» About this task: Below this sentence is a listing; return exactly its lines from the one with "H 9.399 10.167 15.539" to the one with "Ni 9.358 5.797 11.929", both kept, and nothing more.
── Material supplied
Relaxed structures from a DFT study of SiH3SiHSiH3 adsorbed on Ni-terminated δ-Ni2Si(100) (axes b < a < c)

They can include metastable forms and reference structures, such as a clean host or a free molecule. Learned potentials proposed many of the starting structures, and made any amorphous part.

A slab (H7Ni48Si27), relaxed in rev-vdW-DF2 with the first 32 atoms held:
82
Lattice="10.2355 0 0 -0.551 10.2207 0 0 0 25" pbc="T T F"
Ni 0.311 1.679 6
Ni 7.85 4.234 6
Ni 5.154 6.789 6
Ni 2.457 9.344 6
Ni 4.737 0.949 6.646
Ni 2.041 3.504 6.646
Ni 9.58 6.059 6.646
Ni 6.883 8.614 6.646
Si 9.008 0.055 6.872
Si 6.311 2.61 6.872
Si 3.615 5.165 6.872
Si 0.918 7.72 6.872
Si 2.542 1.332 7.232
Si -0.155 3.887 7.232
Si 7.384 6.443 7.232
Si 4.687 8.998 7.232
Ni 8.507 2.226 7.459
Ni 5.81 4.782 7.459
Ni 3.114 7.337 7.459
Ni 0.417 9.892 7.459
Ni 6.777 0.401 8.104
Ni 4.081 2.956 8.104
Ni 1.384 5.511 8.104
Ni 8.923 8.067 8.104
Ni 0.762 2.154 8.508
Ni 8.3 4.709 8.508
Ni 5.604 7.264 8.508
Ni 2.907 9.819 8.508
Ni 9.268 0.329 9.154
Ni 6.571 2.884 9.154
Ni 3.874 5.439 9.154
Ni 1.178 7.994 9.154
Si 4.983 1.234 9.346
Si 9.851 6.321 9.326
Si 7.133 8.88 9.277
Si 2.304 3.772 9.366
Si 8.747 2.491 9.734
Si 6.041 5.019 9.795
Si 3.35 7.585 9.796
Si 0.653 10.137 9.763
Ni 0.089 4.134 9.939
Ni 7.628 6.686 9.899
Ni 4.925 9.264 9.917
Ni 2.769 1.573 9.965
Ni 4.481 3.416 10.541
Ni 1.829 5.938 10.531
Ni 7.184 0.957 10.602
Ni 9.391 8.473 10.565
Ni 0.278 1.691 11.028
Ni 7.892 4.182 11.075
Ni 5.208 6.835 11.059
Ni 2.425 9.367 11.082
Ni 6.876 8.597 11.488
Ni 4.711 0.902 11.578
Ni 1.995 3.447 11.601
Ni 9.545 6.04 11.55
Si 8.948 0.03 11.851
Si 6.243 2.538 12.224
Ni 5.784 4.757 12.229
Si 7.375 6.429 12.218
Ni 3.106 7.29 12.233
Si 0.865 7.647 12.201
Si 4.685 8.975 12.242
Si 2.498 1.284 12.311
Si -0.188 3.873 12.262
Si 3.538 5.067 12.296
Ni 0.335 9.868 12.373
Ni 8.505 2.21 12.59
Ni 4.045 2.893 12.888
Ni 1.337 5.478 12.874
Ni 6.782 0.353 12.976
Ni 8.875 8.039 12.994
H 9.051 2.515 14.013
Si 9.51 9.661 14.427
H 6.822 0.071 14.516
Si 8.288 1.006 14.581
H 6.572 7.283 15.051
Si 8.063 7.448 15.055
H 8.705 6.186 15.539
H 0.203 9.544 15.603
H 7.956 1.63 15.901
H 8.262 8.431 16.2

A slab (H7Ni48Si27), relaxed in rev-vdW-DF2 with the first 32 atoms held:
82
Lattice="10.2355 0 0 -0.551 10.2207 0 0 0 25" pbc="T T F"
Ni 0.311 1.679 6
Ni 7.85 4.234 6
Ni 5.154 6.789 6
Ni 2.457 9.344 6
Ni 4.737 0.949 6.646
Ni 2.041 3.504 6.646
Ni 9.58 6.059 6.646
Ni 6.883 8.614 6.646
Si 9.008 0.055 6.872
Si 6.311 2.61 6.872
Si 3.615 5.165 6.872
Si 0.918 7.72 6.872
Si 2.542 1.332 7.232
Si -0.155 3.887 7.232
Si 7.384 6.443 7.232
Si 4.687 8.998 7.232
Ni 8.507 2.226 7.459
Ni 5.81 4.782 7.459
Ni 3.114 7.337 7.459
Ni 0.417 9.892 7.459
Ni 6.777 0.401 8.104
Ni 4.081 2.956 8.104
Ni 1.384 5.511 8.104
Ni 8.923 8.067 8.104
Ni 0.762 2.154 8.508
Ni 8.3 4.709 8.508
Ni 5.604 7.264 8.508
Ni 2.907 9.819 8.508
Ni 9.268 0.329 9.154
Ni 6.571 2.884 9.154
Ni 3.874 5.439 9.154
Ni 1.178 7.994 9.154
Si 4.99 1.221 9.247
Si 2.299 3.791 9.344
Si 9.841 6.339 9.335
Si 7.158 8.88 9.328
Si 3.358 7.595 9.702
Si 8.747 2.469 9.791
Si 6.03 5.029 9.8
Si 0.642 10.133 9.796
Ni 2.765 1.588 9.898
Ni 0.103 4.158 9.926
Ni 7.615 6.683 9.934
Ni 4.94 9.246 9.857
Ni 9.32 8.519 10.532
Ni 7.229 0.809 10.588
Ni 4.473 3.39 10.56
Ni 1.894 6.053 10.683
Ni 0.362 1.746 11.059
Ni 7.895 4.27 11.063
Ni 5.026 6.781 11.105
Ni 2.466 9.253 11.071
Ni 4.692 0.893 11.424
Ni 2.067 3.509 11.588
Ni 9.581 6.037 11.56
Ni 6.863 8.594 11.564
Si 6.284 2.557 11.95
Si 4.687 8.912 12.086
Si 2.514 1.29 12.21
Si -0.14 3.88 12.243
Si 0.87 7.672 12.189
Ni 0.359 9.876 12.228
Ni 8.498 2.188 12.264
Ni 5.779 4.737 12.268
Si 3.556 5.139 12.253
Si 7.349 6.417 12.258
Si 8.345 10.185 12.319
Ni 3.088 7.43 12.859
Ni 8.896 8.007 12.882
Ni 6.578 0.41 13.026
Ni 4.145 2.771 12.963
Ni 1.359 5.506 13.049
H 6.584 1.119 14.43
Si 4.845 1.177 14.448
H 4.469 3.019 14.417
Si 4.008 9.016 14.356
H 1.204 5.315 14.623
Si 2.272 6.606 14.836
H 4.974 8.481 15.386
H 3.283 5.964 15.732
H 1.419 7.496 15.686
H 4.917 1.404 15.934

A slab (H7Ni48Si27), relaxed in rev-vdW-DF2 with the first 32 atoms held:
82
Lattice="10.2355 0 0 -0.551 10.2207 0 0 0 25" pbc="T T F"
Ni 0.311 1.679 6
Ni 7.85 4.234 6
Ni 5.154 6.789 6
Ni 2.457 9.344 6
Ni 4.737 0.949 6.646
Ni 2.041 3.504 6.646
Ni 9.58 6.059 6.646
Ni 6.883 8.614 6.646
Si 9.008 0.055 6.872
Si 6.311 2.61 6.872
Si 3.615 5.165 6.872
Si 0.918 7.72 6.872
Si 2.542 1.332 7.232
Si -0.155 3.887 7.232
Si 7.384 6.443 7.232
Si 4.687 8.998 7.232
Ni 8.507 2.226 7.459
Ni 5.81 4.782 7.459
Ni 3.114 7.337 7.459
Ni 0.417 9.892 7.459
Ni 6.777 0.401 8.104
Ni 4.081 2.956 8.104
Ni 1.384 5.511 8.104
Ni 8.923 8.067 8.104
Ni 0.762 2.154 8.508
Ni 8.3 4.709 8.508
Ni 5.604 7.264 8.508
Ni 2.907 9.819 8.508
Ni 9.268 0.329 9.154
Ni 6.571 2.884 9.154
Ni 3.874 5.439 9.154
Ni 1.178 7.994 9.154
Si 5.006 1.212 9.33
Si 2.293 3.769 9.287
Si 9.829 6.343 9.345
Si 7.145 8.884 9.365
Si 3.354 7.603 9.732
Si 8.744 2.476 9.793
Si 6.048 5.03 9.766
Si 0.647 10.129 9.796
Ni 2.783 1.573 9.908
Ni 0.088 4.154 9.919
Ni 4.929 9.247 9.94
Ni 7.614 6.686 9.958
Ni 7.221 0.833 10.53
Ni 9.322 8.526 10.538
Ni 4.546 3.37 10.556
Ni 1.808 6.062 10.609
Ni 5.112 6.806 11.024
Ni 0.362 1.725 11.054
Ni 7.832 4.263 11.073
Ni 2.494 9.293 11.07
Ni 2.032 3.479 11.504
Ni 4.694 0.925 11.557
Ni 9.561 6.018 11.575
Ni 6.834 8.559 11.599
Si 3.561 5.127 11.897
Si 2.529 1.314 12.241
Ni 8.498 2.186 12.231
Si 6.256 2.538 12.194
Si -0.157 3.869 12.245
Si 0.852 7.65 12.221
Ni 0.386 9.868 12.225
Si 7.356 6.403 12.299
Si 4.652 8.985 12.264
Si 8.375 10.181 12.291
Ni 5.753 4.766 12.353
Ni 3.109 7.326 12.592
Ni 6.726 0.371 12.874
Ni 8.891 8.011 12.889
Ni 4.049 2.925 12.961
Ni 1.386 5.464 12.982
H 3.666 7.619 14.014
Si 4.716 4.586 14.421
H 1.446 5.159 14.518
H 3.975 3.1 14.578
Si 2.903 6.107 14.573
H 7.443 3.523 15.623
H 2.588 6.72 15.902
Si 6.442 4.562 16.014
H 7.089 5.909 15.991
H 5.945 4.286 17.398

A slab (H7Ni48Si27), relaxed in rev-vdW-DF2 with the first 32 atoms held:
82
Lattice="10.2355 0 0 -0.551 10.2207 0 0 0 25" pbc="T T F"
Ni 0.311 1.679 6
Ni 7.85 4.234 6
Ni 5.154 6.789 6
Ni 2.457 9.344 6
Ni 4.737 0.949 6.646
Ni 2.041 3.504 6.646
Ni 9.58 6.059 6.646
Ni 6.883 8.614 6.646
Si 9.008 0.055 6.872
Si 6.311 2.61 6.872
Si 3.615 5.165 6.872
Si 0.918 7.72 6.872
Si 2.542 1.332 7.232
Si -0.155 3.887 7.232
Si 7.384 6.443 7.232
Si 4.687 8.998 7.232
Ni 8.507 2.226 7.459
Ni 5.81 4.782 7.459
Ni 3.114 7.337 7.459
Ni 0.417 9.892 7.459
Ni 6.777 0.401 8.104
Ni 4.081 2.956 8.104
Ni 1.384 5.511 8.104
Ni 8.923 8.067 8.104
Ni 0.762 2.154 8.508
Ni 8.3 4.709 8.508
Ni 5.604 7.264 8.508
Ni 2.907 9.819 8.508
Ni 9.268 0.329 9.154
Ni 6.571 2.884 9.154
Ni 3.874 5.439 9.154
Ni 1.178 7.994 9.154
Si 2.309 3.77 9.349
Si 9.84 6.326 9.293
Si 7.132 8.903 9.314
Si 4.992 1.228 9.36
Si 3.364 7.587 9.745
Si 8.746 2.474 9.794
Si 6.037 5.02 9.788
Si 0.643 10.135 9.771
Ni 2.767 1.575 9.949
Ni 0.094 4.143 9.927
Ni 7.622 6.704 9.867
Ni 4.92 9.256 9.925
Ni 7.183 0.871 10.53
Ni 4.515 3.38 10.537
Ni 1.898 5.959 10.606
Ni 9.306 8.554 10.602
Ni 2.456 9.312 11.024
Ni 0.336 1.636 11.088
Ni 7.897 4.286 11.052
Ni 5.139 6.828 11.051
Ni 9.556 6.065 11.518
Ni 6.868 8.592 11.536
Ni 4.675 0.895 11.592
Ni 1.984 3.477 11.582
Si 0.893 7.665 11.926
Si 7.354 6.421 12.144
Si 8.941 0.01 12.221
Ni 8.46 2.224 12.238
Ni 5.78 4.746 12.224
Si 3.541 5.072 12.213
Si 4.679 8.969 12.244
Si 2.491 1.288 12.28
Si 6.213 2.523 12.287
Si -0.179 3.894 12.253
Ni 0.389 9.807 12.409
Ni 3.132 7.313 12.528
Ni 6.742 0.355 12.873
Ni 4.015 2.905 12.889
Ni 1.341 5.531 12.993
Ni 8.857 8.025 13.052
H 3.503 7.901 13.913
H 7.878 7.463 14.208
H 1.07 5.62 14.54
Si 2.028 7.067 14.556
Si 0.502 8.866 14.553
H 0.864 10.054 15.408
Si 8.797 7.958 15.457
H 2.737 6.734 15.833
H 8.914 6.656 16.177
H 7.86 8.875 16.17

A slab (H7Ni48Si27), relaxed in rev-vdW-DF2 with the first 32 atoms held:
82
Lattice="10.2355 0 0 -0.551 10.2207 0 0 0 25" pbc="T T F"
Ni 0.311 1.679 6
Ni 7.85 4.234 6
Ni 5.154 6.789 6
Ni 2.457 9.344 6
Ni 4.737 0.949 6.646
Ni 2.041 3.504 6.646
Ni 9.58 6.059 6.646
Ni 6.883 8.614 6.646
Si 9.008 0.055 6.872
Si 6.311 2.61 6.872
Si 3.615 5.165 6.872
Si 0.918 7.72 6.872
Si 2.542 1.332 7.232
Si -0.155 3.887 7.232
Si 7.384 6.443 7.232
Si 4.687 8.998 7.232
Ni 8.507 2.226 7.459
Ni 5.81 4.782 7.459
Ni 3.114 7.337 7.459
Ni 0.417 9.892 7.459
Ni 6.777 0.401 8.104
Ni 4.081 2.956 8.104
Ni 1.384 5.511 8.104
Ni 8.923 8.067 8.104
Ni 0.762 2.154 8.508
Ni 8.3 4.709 8.508
Ni 5.604 7.264 8.508
Ni 2.907 9.819 8.508
Ni 9.268 0.329 9.154
Ni 6.571 2.884 9.154
Ni 3.874 5.439 9.154
Ni 1.178 7.994 9.154
Si 2.308 3.777 9.329
Si 9.843 6.331 9.3
Si 7.136 8.901 9.308
Si 4.998 1.224 9.354
Si 3.356 7.594 9.741
Si 0.655 10.141 9.738
Si 8.749 2.467 9.793
Si 6.041 5.026 9.79
Ni 2.774 1.577 9.922
Ni 0.093 4.146 9.918
Ni 7.632 6.71 9.877
Ni 4.919 9.248 9.927
Ni 7.178 0.866 10.529
Ni 4.517 3.374 10.528
Ni 1.888 5.984 10.623
Ni 9.354 8.593 10.647
Ni 7.9 4.273 11.044
Ni 0.341 1.596 11.1
Ni 5.106 6.817 11.073
Ni 2.403 9.295 11.057
Ni 1.985 3.471 11.547
Ni 9.558 6.059 11.526
Ni 6.868 8.573 11.522
Ni 4.673 0.878 11.583
Si 0.86 7.671 12.007
Si 2.502 1.306 12.226
Ni 8.46 2.208 12.234
Si -0.184 3.872 12.236
Ni 5.779 4.724 12.218
Si 3.545 5.077 12.185
Si 7.344 6.39 12.15
Si 4.667 8.952 12.24
Si 8.395 10.218 12.189
Si 6.212 2.503 12.288
Ni 3.108 7.311 12.587
Ni 0.41 9.863 12.62
Ni 6.742 0.331 12.866
Ni 4.01 2.906 12.873
Ni 1.345 5.46 12.994
Ni 8.818 7.999 13.075
H 3.421 7.869 14.012
H 7.702 7.696 14.186
H 0.828 10.111 14.237
H 1.077 5.444 14.535
Si 0.4 8.584 14.546
Si 2.037 6.912 14.586
Si 8.541 8.363 15.431
H 7.783 9.593 15.8
H 2.676 6.612 15.903
H 8.356 7.277 16.435

A slab (H7Ni48Si27), relaxed in rev-vdW-DF2 with the first 32 atoms held:
82
Lattice="10.2355 0 0 -0.551 10.2207 0 0 0 25" pbc="T T F"
Ni 0.311 1.679 6
Ni 7.85 4.234 6
Ni 5.154 6.789 6
Ni 2.457 9.344 6
Ni 4.737 0.949 6.646
Ni 2.041 3.504 6.646
Ni 9.58 6.059 6.646
Ni 6.883 8.614 6.646
Si 9.008 0.055 6.872
Si 6.311 2.61 6.872
Si 3.615 5.165 6.872
Si 0.918 7.72 6.872
Si 2.542 1.332 7.232
Si -0.155 3.887 7.232
Si 7.384 6.443 7.232
Si 4.687 8.998 7.232
Ni 8.507 2.226 7.459
Ni 5.81 4.782 7.459
Ni 3.114 7.337 7.459
Ni 0.417 9.892 7.459
Ni 6.777 0.401 8.104
Ni 4.081 2.956 8.104
Ni 1.384 5.511 8.104
Ni 8.923 8.067 8.104
Ni 0.762 2.154 8.508
Ni 8.3 4.709 8.508
Ni 5.604 7.264 8.508
Ni 2.907 9.819 8.508
Ni 9.268 0.329 9.154
Ni 6.571 2.884 9.154
Ni 3.874 5.439 9.154
Ni 1.178 7.994 9.154
Si 4.992 1.227 9.297
Si 2.297 3.787 9.332
Si 9.841 6.327 9.323
Si 7.149 8.887 9.304
Si 3.365 7.597 9.724
Si 0.664 10.149 9.72
Si 8.752 2.466 9.79
Si 6.028 5.037 9.794
Ni 2.768 1.59 9.923
Ni 0.093 4.141 9.938
Ni 7.624 6.703 9.915
Ni 4.931 9.246 9.906
Ni 7.187 0.826 10.551
Ni 4.471 3.41 10.565
Ni 1.903 6.009 10.589
Ni 9.394 8.581 10.619
Ni 7.871 4.267 11.042
Ni 0.328 1.575 11.107
Ni 5.068 6.804 11.109
Ni 2.393 9.278 11.062
Ni 4.646 0.861 11.49
Ni 9.517 6.02 11.543
Ni 6.905 8.599 11.537
Ni 2.023 3.522 11.57
Si 6.258 2.565 11.978
Si 0.818 7.603 12.053
Si 2.416 1.394 12.21
Ni 8.467 2.197 12.239
Si 7.341 6.431 12.237
Si 4.747 8.898 12.18
Si 8.416 10.212 12.188
Si -0.179 3.853 12.261
Ni 5.773 4.75 12.259
Si 3.536 5.095 12.316
Ni 3.063 7.351 12.622
Ni 0.467 9.829 12.661
Ni 6.651 0.412 12.923
Ni 1.301 5.486 12.908
Ni 4.101 2.802 12.953
Ni 8.898 8.018 13.003
Si 2.532 9.401 13.53
H 2.744 7.746 14.119
Si 4.761 0.927 14.167
H 6.494 0.746 14.425
H 4.487 2.655 14.441
H 8.729 7.976 14.595
Si -0.243 9.075 14.709
H 9.399 10.167 15.539
H 0.673 8.293 15.6
H 4.634 0.788 15.659

A slab (H7Ni48Si27), relaxed in rev-vdW-DF2 with the first 32 atoms held:
82
Lattice="10.2355 0 0 -0.551 10.2207 0 0 0 25" pbc="T T F"
Ni 0.311 1.679 6
Ni 7.85 4.234 6
Ni 5.154 6.789 6
Ni 2.457 9.344 6
Ni 4.737 0.949 6.646
Ni 2.041 3.504 6.646
Ni 9.58 6.059 6.646
Ni 6.883 8.614 6.646
Si 9.008 0.055 6.872
Si 6.311 2.61 6.872
Si 3.615 5.165 6.872
Si 0.918 7.72 6.872
Si 2.542 1.332 7.232
Si -0.155 3.887 7.232
Si 7.384 6.443 7.232
Si 4.687 8.998 7.232
Ni 8.507 2.226 7.459
Ni 5.81 4.782 7.459
Ni 3.114 7.337 7.459
Ni 0.417 9.892 7.459
Ni 6.777 0.401 8.104
Ni 4.081 2.956 8.104
Ni 1.384 5.511 8.104
Ni 8.923 8.067 8.104
Ni 0.762 2.154 8.508
Ni 8.3 4.709 8.508
Ni 5.604 7.264 8.508
Ni 2.907 9.819 8.508
Ni 9.268 0.329 9.154
Ni 6.571 2.884 9.154
Ni 3.874 5.439 9.154
Ni 1.178 7.994 9.154
Si 5.004 1.217 9.336
Si 2.282 3.777 9.292
Si 7.145 8.876 9.345
Si 9.828 6.336 9.525
Si 6.041 5.074 9.704
Si 8.759 2.471 9.763
Si 3.366 7.588 9.768
Si 0.663 10.155 9.762
Ni 2.802 1.615 9.914
Ni 4.945 9.247 9.945
Ni 0.068 4.14 10.022
Ni 7.624 6.695 10.046
Ni 7.242 0.866 10.539
Ni 1.807 5.948 10.539
Ni 4.61 3.462 10.627
Ni 9.326 8.551 10.554
Ni 7.747 4.226 10.926
Ni 0.365 1.715 11.044
Ni 2.532 9.43 11.006
Ni 5.196 6.757 11.082
Ni 2.141 3.521 11.533
Ni 4.72 0.945 11.572
Ni 6.892 8.671 11.6
Si 0.858 7.664 11.832
Ni 9.358 5.797 11.929
Si 3.626 5.164 12.098
Si 2.548 1.346 12.245
Ni 8.511 2.246 12.25
Si 6.241 2.52 12.169
Ni 3.086 7.378 12.196
Ni 0.452 9.872 12.214
Si 8.986 0.04 12.255
Si 4.698 9.011 12.283
Si 0.069 3.7 12.36
Si 7.216 6.597 12.398
Ni 5.845 4.784 12.59
Ni 6.761 0.411 12.92
Ni 1.425 5.545 12.935
Ni 4.075 2.948 13.021
Ni 8.979 8.076 12.956
Si 7.947 4.209 13.268
Si -0.295 6.399 14.134
H 1.342 6.215 14.402
H 9.677 8.018 14.412
H 3.918 2.994 14.622
Si 5.039 4.225 14.659
H 8.191 4.228 14.738
H 4.301 5.32 15.364
H 9.416 5.848 15.411
H 6.007 3.638 15.637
────
» Written solution:
H 9.399 10.167 15.539
H 0.673 8.293 15.6
H 4.634 0.788 15.659

A slab (H7Ni48Si27), relaxed in rev-vdW-DF2 with the first 32 atoms held:
82
Lattice="10.2355 0 0 -0.551 10.2207 0 0 0 25" pbc="T T F"
Ni 0.311 1.679 6
Ni 7.85 4.234 6
Ni 5.154 6.789 6
Ni 2.457 9.344 6
Ni 4.737 0.949 6.646
Ni 2.041 3.504 6.646
Ni 9.58 6.059 6.646
Ni 6.883 8.614 6.646
Si 9.008 0.055 6.872
Si 6.311 2.61 6.872
Si 3.615 5.165 6.872
Si 0.918 7.72 6.872
Si 2.542 1.332 7.232
Si -0.155 3.887 7.232
Si 7.384 6.443 7.232
Si 4.687 8.998 7.232
Ni 8.507 2.226 7.459
Ni 5.81 4.782 7.459
Ni 3.114 7.337 7.459
Ni 0.417 9.892 7.459
Ni 6.777 0.401 8.104
Ni 4.081 2.956 8.104
Ni 1.384 5.511 8.104
Ni 8.923 8.067 8.104
Ni 0.762 2.154 8.508
Ni 8.3 4.709 8.508
Ni 5.604 7.264 8.508
Ni 2.907 9.819 8.508
Ni 9.268 0.329 9.154
Ni 6.571 2.884 9.154
Ni 3.874 5.439 9.154
Ni 1.178 7.994 9.154
Si 5.004 1.217 9.336
Si 2.282 3.777 9.292
Si 7.145 8.876 9.345
Si 9.828 6.336 9.525
Si 6.041 5.074 9.704
Si 8.759 2.471 9.763
Si 3.366 7.588 9.768
Si 0.663 10.155 9.762
Ni 2.802 1.615 9.914
Ni 4.945 9.247 9.945
Ni 0.068 4.14 10.022
Ni 7.624 6.695 10.046
Ni 7.242 0.866 10.539
Ni 1.807 5.948 10.539
Ni 4.61 3.462 10.627
Ni 9.326 8.551 10.554
Ni 7.747 4.226 10.926
Ni 0.365 1.715 11.044
Ni 2.532 9.43 11.006
Ni 5.196 6.757 11.082
Ni 2.141 3.521 11.533
Ni 4.72 0.945 11.572
Ni 6.892 8.671 11.6
Si 0.858 7.664 11.832
Ni 9.358 5.797 11.929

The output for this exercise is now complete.